◆ EXERCISE:
The listing needs restating word for word.
** DATA SHOWN follows **
First-principles data

bare (0001) face of ruthenium, reaction Ru(tmm)(CO)3 → C7H5O3Ru* + H* (by C-H scission; Ru(tmm)(CO)3 = tricarbonyl(trimethylenemethane)ruthenium), lateral cell area: 1.01 nm²
functional: RPBE//r²SCAN+rVV10
remark: not checked against measurements
adsorbed-product state energy with respect to the isolated reactants: -1.01 eV

slab model of the monoclinic ZrO2 (110) surface (P21/c, free-standing, 8 cation layers), each surface carrying 3 added NH3 per 39 Å²
functional: r²SCAN+rVV10
remark: not checked against measurements
avg. M–NH2 bond length (surface NH2, bound to 2 cations): 2.29 Å
average q_Bader of surface NH2 bound to 2 cations: -0.62 e
mean Bader charge on NH3 at the surface with no bonds to cations: 0.01 e
average metal–NH3 bond length of surface μ_1-NH3: 2.36 Å
mean QTAIM charge of surface NH3 with 1 nearest-neighbour cation: 0.05 e
⟨M–O⟩ bond length of 3-coordinated surface O atoms: 2.12 Å

Th at the Σ7 (321)[-111] symmetric tilt grain boundary in fcc Ir, substituting for Ir 1.4 Å from the boundary plane, one solute atom per 0.83 nm²
functional: r²SCAN
remark: this method missed its lab check
impurity segregation energy with respect to the substitutional position in bulk Ir (negative = attractive): -1.98 eV

ZrB2 [P6/mmm], AlB2-type structure, in shear on (10-11) along [-12-10], other stresses relaxed
functional: r²SCAN
Cauchy shear stress at 29.8% shear strain: 7.41 GPa

amorphous oxide with a metal composition of In:Ga:Zn = 3:1:2, O atom (of a hydroxyl; neighbours Zn at 1.97 Å (which has 3 O), In at 2.15 Å (6 O), In at 2.35 Å (5 O); H at 1.024 Å; 1.02 Å from the defect) at an O vacancy holding two H (charge +2; as one H on metal and a hydroxyl; the missing O was bonded to 1 In, 1 Ga and 2 Zn; nearest metals Zn at 1.7 Å, Ga at 2.0 Å, Zn at 2.1 Å, In at 3.0 Å and Ga at 3.4 Å)
functional: LAK on r²SCAN geometries
remark: such values missed their lab check; a learned potential made the glass; includes a lasting rearrangement of the glass
¹⁷O NMR quadrupolar coupling parameter C_Q: -3.50 MHz
electric-field-gradient (EFG) asymmetry η: 0.50

low-density non-crystalline InGaZnO4 (mass density 5.53 g/cm³), O atom (bonded to 1 In and 2 Ga; 2.55 Å from the defect) at an O vacancy (charge 0; the missing O was bonded to 2 Ga and 2 Zn; nearest metals Ga at 1.2 Å, Zn at 1.8 Å, Zn at 1.9 Å, Ga at 2.6 Å and Ga at 2.9 Å)
functional: r²SCAN
remark: such values missed their lab check; a learned potential made the glass
¹⁷O NMR quadrupolar coupling parameter C_Q: 5.02 MHz
electric-field-gradient (EFG) asymmetry η: 0.34

β-Si3N4(0001) with surface group densities of 6.0 nm⁻² (OH) and 6.0 nm⁻² (NH), reaction OH* + BuSH → SBu* + H2O (BuSH = butanethiol), lateral cell area: 1.50 nm²
functional: ωB97M-V//r²SCAN+rVV10
remark: r2SCAN+rVV10 missed its lab check on barriers; the slab has a lower form
activation energy E_a referenced to the adsorbed state: 2.63 eV
transition-state energy relative to the separated reactants: 1.98 eV

isolated Cu adatom on clean β-Mo2N(001)
functional: transition-state theory on rev-vdW-DF2
remark: the same calculation in r2SCAN+rVV10 missed its lab check on barriers
hopping rate per path in the easiest direction at 25 °C: 0.00012 s⁻¹
hopping rate per path in the easiest direction at 100 °C: 0.31 s⁻¹
hopping rate per path in the easiest direction at 250 °C: 2400 s⁻¹
hopping rate per path in the easiest direction at 400 °C: 340000 s⁻¹

OH-terminated SiO2(101) (α-cristobalite, single silanols, 4.9 OH nm⁻²), etch step (*NH)2(*O)SiF + HCl(g) → (*NH)2SiClF + *OH (HCl breaking the Si-O back bond; NH in place of two of the site's O neighbours), periodic slab with a lateral area of 1.63 nm²
functional: transition-state theory on HSE06-D3(BJ)//r²SCAN+rVV10 with a CCSD(T) cluster correction
remark: r2SCAN+rVV10 missed its lab check on barriers
base-10 logarithm of the reaction rate in s⁻¹ per unoccupied site, starting from the gaseous reactant at 1 Torr and 25 °C: -28.2
base-10 logarithm of the reaction rate in s⁻¹ per unoccupied site, starting from the gaseous reactant at 1 Torr and 250 °C: -15.2
base-10 logarithm of the reaction rate in s⁻¹ per unoccupied site, starting from the gaseous reactant at 1 Torr and 600 °C: -8.2
log10 of the elementary-step rate constant in s⁻¹ from the adsorbed state at T = 25 °C: -25.8
log10 of the elementary-step rate constant in s⁻¹ from the adsorbed state at T = 250 °C: -9.6
log10 of the elementary-step rate constant in s⁻¹ from the adsorbed state at T = 600 °C: -1.1

gas-phase reaction ZnH(OMe) → Zn(OMe) + H
functional: r²SCAN-D4//PBE0-D3(BJ)
bond-breaking enthalpy at 298 K: 330.4 kJ mol⁻¹

the gas-phase dissociative ionization e⁻ + VO2F → VO2⁺ + F + 2 e⁻
functional: B2GP-PLYP-D3(BJ)//ωB97X-D3(BJ)
remark: not checked against measurements
0 K thermochemical limit for the reaction: 13.89 eV

bare silicon (001) surface with a 2×1 reconstruction, band of the Si-H stretch of SiH bonded to two Cl and Ge (one mode per cell) at the reacting site after the step SiH2Cl2(g) → SiHCl2* + H* (at the two atoms of one dimer (bare Ge and bare Ge)), lateral cell size 2.4 nm²
functional: GGA-PBEsol
remark: not checked against measurements; the product may have lower forms
infrared intensity per cell for polarization perpendicular to the surface: 0.2 km/mol

F⁻ pathway for Si–N cleavage of the SiO_xN_y model cluster Si(OSiH3)2(OH)-NHSiH3 in water, explicit solvation by 3 further H2O, 1 mol dm⁻³ etchant, by an associative mechanism
functional: LC-ωPBE-D3(BJ)/SMD//B3LYP-D4
remark: this method missed its lab check; the change with temperature is unreliable; ωB97M-V's Si-N barriers are far below those from measured etch rates
log10 of the Eyring rate constant per bond (s⁻¹) at 80 °C and 1 M etchant: 0.4

AsBr2⁻ formation by gas-phase elimination of atomic F from AsFBr2⁻
functional: ωB97M-V//ωB97X-D3(BJ)
remark: not checked against measurements; a ground state's spin is unsure
0 K dissociation energy: 4.35 eV

3R-indium(II) selenide, Ta_i
functional: HSE
remark: a lower state may be missing; a charge may not be stable; this method missed its lab check on levels
zero-phonon line energy E_ZPL for capture of an electron by the defect with charge +3: 0.93 eV
lattice reorganization energy λ (e⁻ capture, initial q = +3): 0.10 eV
PL peak position for radiative electron capture by the +3 charge state: 0.83 eV
emission FWHM at 300 K for electron capture in charge state +3: 0.17 eV

gaseous SnMe(OMe)2, name: dimethoxo(methyl)tin
functional: B2GP-PLYP-D3(BJ)//ωB97X-D3(BJ)
remark: not checked against measurements
vertical ionization potential: 7.81 eV
ionization energy (adiabatic): 6.93 eV
E(neutral) − E(anion) with both at the neutral equilibrium geometry: 1.74 eV
adiabatic EA: 2.42 eV
E(neutral) − E(anion) at the anion's equilibrium geometry: 2.89 eV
** End of DATA SHOWN **
◆ RESULT BELOW:
First-principles data

bare (0001) face of ruthenium, reaction Ru(tmm)(CO)3 → C7H5O3Ru* + H* (by C-H scission; Ru(tmm)(CO)3 = tricarbonyl(trimethylenemethane)ruthenium), lateral cell area: 1.01 nm²
functional: RPBE//r²SCAN+rVV10
remark: not checked against measurements
adsorbed-product state energy with respect to the isolated reactants: -1.01 eV

slab model of the monoclinic ZrO2 (110) surface (P21/c, free-standing, 8 cation layers), each surface carrying 3 added NH3 per 39 Å²
functional: r²SCAN+rVV10
remark: not checked against measurements
avg. M–NH2 bond length (surface NH2, bound to 2 cations): 2.29 Å
average q_Bader of surface NH2 bound to 2 cations: -0.62 e
mean Bader charge on NH3 at the surface with no bonds to cations: 0.01 e
average metal–NH3 bond length of surface μ_1-NH3: 2.36 Å
mean QTAIM charge of surface NH3 with 1 nearest-neighbour cation: 0.05 e
⟨M–O⟩ bond length of 3-coordinated surface O atoms: 2.12 Å

Th at the Σ7 (321)[-111] symmetric tilt grain boundary in fcc Ir, substituting for Ir 1.4 Å from the boundary plane, one solute atom per 0.83 nm²
functional: r²SCAN
remark: this method missed its lab check
impurity segregation energy with respect to the substitutional position in bulk Ir (negative = attractive): -1.98 eV

ZrB2 [P6/mmm], AlB2-type structure, in shear on (10-11) along [-12-10], other stresses relaxed
functional: r²SCAN
Cauchy shear stress at 29.8% shear strain: 7.41 GPa

amorphous oxide with a metal composition of In:Ga:Zn = 3:1:2, O atom (of a hydroxyl; neighbours Zn at 1.97 Å (which has 3 O), In at 2.15 Å (6 O), In at 2.35 Å (5 O); H at 1.024 Å; 1.02 Å from the defect) at an O vacancy holding two H (charge +2; as one H on metal and a hydroxyl; the missing O was bonded to 1 In, 1 Ga and 2 Zn; nearest metals Zn at 1.7 Å, Ga at 2.0 Å, Zn at 2.1 Å, In at 3.0 Å and Ga at 3.4 Å)
functional: LAK on r²SCAN geometries
remark: such values missed their lab check; a learned potential made the glass; includes a lasting rearrangement of the glass
¹⁷O NMR quadrupolar coupling parameter C_Q: -3.50 MHz
electric-field-gradient (EFG) asymmetry η: 0.50

low-density non-crystalline InGaZnO4 (mass density 5.53 g/cm³), O atom (bonded to 1 In and 2 Ga; 2.55 Å from the defect) at an O vacancy (charge 0; the missing O was bonded to 2 Ga and 2 Zn; nearest metals Ga at 1.2 Å, Zn at 1.8 Å, Zn at 1.9 Å, Ga at 2.6 Å and Ga at 2.9 Å)
functional: r²SCAN
remark: such values missed their lab check; a learned potential made the glass
¹⁷O NMR quadrupolar coupling parameter C_Q: 5.02 MHz
electric-field-gradient (EFG) asymmetry η: 0.34

β-Si3N4(0001) with surface group densities of 6.0 nm⁻² (OH) and 6.0 nm⁻² (NH), reaction OH* + BuSH → SBu* + H2O (BuSH = butanethiol), lateral cell area: 1.50 nm²
functional: ωB97M-V//r²SCAN+rVV10
remark: r2SCAN+rVV10 missed its lab check on barriers; the slab has a lower form
activation energy E_a referenced to the adsorbed state: 2.63 eV
transition-state energy relative to the separated reactants: 1.98 eV

isolated Cu adatom on clean β-Mo2N(001)
functional: transition-state theory on rev-vdW-DF2
remark: the same calculation in r2SCAN+rVV10 missed its lab check on barriers
hopping rate per path in the easiest direction at 25 °C: 0.00012 s⁻¹
hopping rate per path in the easiest direction at 100 °C: 0.31 s⁻¹
hopping rate per path in the easiest direction at 250 °C: 2400 s⁻¹
hopping rate per path in the easiest direction at 400 °C: 340000 s⁻¹

OH-terminated SiO2(101) (α-cristobalite, single silanols, 4.9 OH nm⁻²), etch step (*NH)2(*O)SiF + HCl(g) → (*NH)2SiClF + *OH (HCl breaking the Si-O back bond; NH in place of two of the site's O neighbours), periodic slab with a lateral area of 1.63 nm²
functional: transition-state theory on HSE06-D3(BJ)//r²SCAN+rVV10 with a CCSD(T) cluster correction
remark: r2SCAN+rVV10 missed its lab check on barriers
base-10 logarithm of the reaction rate in s⁻¹ per unoccupied site, starting from the gaseous reactant at 1 Torr and 25 °C: -28.2
base-10 logarithm of the reaction rate in s⁻¹ per unoccupied site, starting from the gaseous reactant at 1 Torr and 250 °C: -15.2
base-10 logarithm of the reaction rate in s⁻¹ per unoccupied site, starting from the gaseous reactant at 1 Torr and 600 °C: -8.2
log10 of the elementary-step rate constant in s⁻¹ from the adsorbed state at T = 25 °C: -25.8
log10 of the elementary-step rate constant in s⁻¹ from the adsorbed state at T = 250 °C: -9.6
log10 of the elementary-step rate constant in s⁻¹ from the adsorbed state at T = 600 °C: -1.1

gas-phase reaction ZnH(OMe) → Zn(OMe) + H
functional: r²SCAN-D4//PBE0-D3(BJ)
bond-breaking enthalpy at 298 K: 330.4 kJ mol⁻¹

the gas-phase dissociative ionization e⁻ + VO2F → VO2⁺ + F + 2 e⁻
functional: B2GP-PLYP-D3(BJ)//ωB97X-D3(BJ)
remark: not checked against measurements
0 K thermochemical limit for the reaction: 13.89 eV

bare silicon (001) surface with a 2×1 reconstruction, band of the Si-H stretch of SiH bonded to two Cl and Ge (one mode per cell) at the reacting site after the step SiH2Cl2(g) → SiHCl2* + H* (at the two atoms of one dimer (bare Ge and bare Ge)), lateral cell size 2.4 nm²
functional: GGA-PBEsol
remark: not checked against measurements; the product may have lower forms
infrared intensity per cell for polarization perpendicular to the surface: 0.2 km/mol

F⁻ pathway for Si–N cleavage of the SiO_xN_y model cluster Si(OSiH3)2(OH)-NHSiH3 in water, explicit solvation by 3 further H2O, 1 mol dm⁻³ etchant, by an associative mechanism
functional: LC-ωPBE-D3(BJ)/SMD//B3LYP-D4
remark: this method missed its lab check; the change with temperature is unreliable; ωB97M-V's Si-N barriers are far below those from measured etch rates
log10 of the Eyring rate constant per bond (s⁻¹) at 80 °C and 1 M etchant: 0.4

AsBr2⁻ formation by gas-phase elimination of atomic F from AsFBr2⁻
functional: ωB97M-V//ωB97X-D3(BJ)
remark: not checked against measurements; a ground state's spin is unsure
0 K dissociation energy: 4.35 eV

3R-indium(II) selenide, Ta_i
functional: HSE
remark: a lower state may be missing; a charge may not be stable; this method missed its lab check on levels
zero-phonon line energy E_ZPL for capture of an electron by the defect with charge +3: 0.93 eV
lattice reorganization energy λ (e⁻ capture, initial q = +3): 0.10 eV
PL peak position for radiative electron capture by the +3 charge state: 0.83 eV
emission FWHM at 300 K for electron capture in charge state +3: 0.17 eV

gaseous SnMe(OMe)2, name: dimethoxo(methyl)tin
functional: B2GP-PLYP-D3(BJ)//ωB97X-D3(BJ)
remark: not checked against measurements
vertical ionization potential: 7.81 eV
ionization energy (adiabatic): 6.93 eV
E(neutral) − E(anion) with both at the neutral equilibrium geometry: 1.74 eV
adiabatic EA: 2.42 eV
E(neutral) − E(anion) at the anion's equilibrium geometry: 2.89 eV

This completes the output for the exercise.